Problem to work on —
Below is a listing; repeat exactly the lines from the one containing "lattice constant c: 7.097 Å" to the one containing "Mg on Hf's site next", both included.

○ ○ ○ ○ ○

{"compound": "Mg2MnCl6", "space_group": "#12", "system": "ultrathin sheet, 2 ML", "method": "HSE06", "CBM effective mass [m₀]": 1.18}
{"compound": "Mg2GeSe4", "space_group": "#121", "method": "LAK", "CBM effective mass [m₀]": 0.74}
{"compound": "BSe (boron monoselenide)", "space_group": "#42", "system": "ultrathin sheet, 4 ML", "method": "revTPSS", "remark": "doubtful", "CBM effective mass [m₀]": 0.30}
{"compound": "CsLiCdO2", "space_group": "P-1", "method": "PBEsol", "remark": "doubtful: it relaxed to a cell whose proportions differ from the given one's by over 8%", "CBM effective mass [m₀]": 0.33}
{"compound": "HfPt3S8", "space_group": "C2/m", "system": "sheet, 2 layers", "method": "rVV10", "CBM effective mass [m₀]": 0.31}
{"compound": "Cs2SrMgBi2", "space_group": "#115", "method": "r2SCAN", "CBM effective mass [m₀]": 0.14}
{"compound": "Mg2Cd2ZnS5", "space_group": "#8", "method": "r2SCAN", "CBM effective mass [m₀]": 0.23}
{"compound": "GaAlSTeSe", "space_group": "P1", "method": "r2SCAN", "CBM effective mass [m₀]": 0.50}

○ ○ ○ ○ ○

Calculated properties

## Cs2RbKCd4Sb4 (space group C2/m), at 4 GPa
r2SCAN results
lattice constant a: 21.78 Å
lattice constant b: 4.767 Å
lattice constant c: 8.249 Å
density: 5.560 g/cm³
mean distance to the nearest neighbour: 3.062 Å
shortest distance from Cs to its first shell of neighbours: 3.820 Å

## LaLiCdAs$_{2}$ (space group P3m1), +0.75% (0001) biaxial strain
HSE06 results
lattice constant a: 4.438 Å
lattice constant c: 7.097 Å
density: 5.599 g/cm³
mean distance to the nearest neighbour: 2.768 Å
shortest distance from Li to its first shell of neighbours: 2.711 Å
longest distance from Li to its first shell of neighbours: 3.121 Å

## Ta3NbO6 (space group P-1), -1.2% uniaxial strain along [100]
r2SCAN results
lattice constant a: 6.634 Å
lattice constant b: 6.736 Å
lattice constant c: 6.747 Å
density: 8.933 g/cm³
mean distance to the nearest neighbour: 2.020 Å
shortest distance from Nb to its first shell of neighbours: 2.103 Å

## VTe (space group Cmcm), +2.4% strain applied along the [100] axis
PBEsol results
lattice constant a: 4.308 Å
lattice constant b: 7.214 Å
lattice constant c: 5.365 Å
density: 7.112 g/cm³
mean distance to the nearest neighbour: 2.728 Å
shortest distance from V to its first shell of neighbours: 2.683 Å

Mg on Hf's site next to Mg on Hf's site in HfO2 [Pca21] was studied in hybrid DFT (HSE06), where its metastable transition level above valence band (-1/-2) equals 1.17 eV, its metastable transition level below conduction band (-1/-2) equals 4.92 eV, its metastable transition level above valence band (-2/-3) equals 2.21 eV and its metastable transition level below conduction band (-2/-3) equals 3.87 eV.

○ ○ ○ ○ ○

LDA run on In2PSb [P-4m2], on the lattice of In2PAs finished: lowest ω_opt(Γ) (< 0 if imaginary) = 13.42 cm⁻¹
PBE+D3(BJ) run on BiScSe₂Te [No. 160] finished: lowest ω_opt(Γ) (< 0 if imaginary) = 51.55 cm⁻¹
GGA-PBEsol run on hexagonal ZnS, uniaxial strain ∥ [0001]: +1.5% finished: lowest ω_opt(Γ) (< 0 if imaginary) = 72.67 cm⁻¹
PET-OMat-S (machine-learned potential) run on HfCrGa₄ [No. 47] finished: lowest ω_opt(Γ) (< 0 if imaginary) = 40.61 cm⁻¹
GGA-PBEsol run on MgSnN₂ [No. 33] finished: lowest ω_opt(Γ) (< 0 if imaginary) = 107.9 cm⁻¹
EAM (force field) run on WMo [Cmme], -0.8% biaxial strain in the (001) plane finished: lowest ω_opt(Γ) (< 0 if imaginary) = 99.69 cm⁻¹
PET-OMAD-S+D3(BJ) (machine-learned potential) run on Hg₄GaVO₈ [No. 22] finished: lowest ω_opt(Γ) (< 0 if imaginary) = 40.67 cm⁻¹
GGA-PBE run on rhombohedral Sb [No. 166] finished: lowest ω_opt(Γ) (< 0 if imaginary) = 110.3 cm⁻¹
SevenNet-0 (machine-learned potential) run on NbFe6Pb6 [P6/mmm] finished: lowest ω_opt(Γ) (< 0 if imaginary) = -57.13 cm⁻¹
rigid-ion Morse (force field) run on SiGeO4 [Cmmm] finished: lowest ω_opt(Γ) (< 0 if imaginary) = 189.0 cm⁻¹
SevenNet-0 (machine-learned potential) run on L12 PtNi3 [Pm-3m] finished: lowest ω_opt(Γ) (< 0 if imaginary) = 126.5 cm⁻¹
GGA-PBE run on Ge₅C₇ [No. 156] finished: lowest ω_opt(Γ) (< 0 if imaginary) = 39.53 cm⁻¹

○ ○ ○ ○ ○

The answer —
lattice constant c: 7.097 Å
density: 5.599 g/cm³
mean distance to the nearest neighbour: 2.768 Å
shortest distance from Li to its first shell of neighbours: 2.711 Å
longest distance from Li to its first shell of neighbours: 3.121 Å

## Ta3NbO6 (space group P-1), -1.2% uniaxial strain along [100]
r2SCAN results
lattice constant a: 6.634 Å
lattice constant b: 6.736 Å
lattice constant c: 6.747 Å
density: 8.933 g/cm³
mean distance to the nearest neighbour: 2.020 Å
shortest distance from Nb to its first shell of neighbours: 2.103 Å

## VTe (space group Cmcm), +2.4% strain applied along the [100] axis
PBEsol results
lattice constant a: 4.308 Å
lattice constant b: 7.214 Å
lattice constant c: 5.365 Å
density: 7.112 g/cm³
mean distance to the nearest neighbour: 2.728 Å
shortest distance from V to its first shell of neighbours: 2.683 Å

Mg on Hf's site next to Mg on Hf's site in HfO2 [Pca21] was studied in hybrid DFT (HSE06), where its metastable transition level above valence band (-1/-2) equals 1.17 eV, its metastable transition level below conduction band (-1/-2) equals 4.92 eV, its metastable transition level above valence band (-2/-3) equals 2.21 eV and its metastable transition level below conduction band (-2/-3) equals 3.87 eV.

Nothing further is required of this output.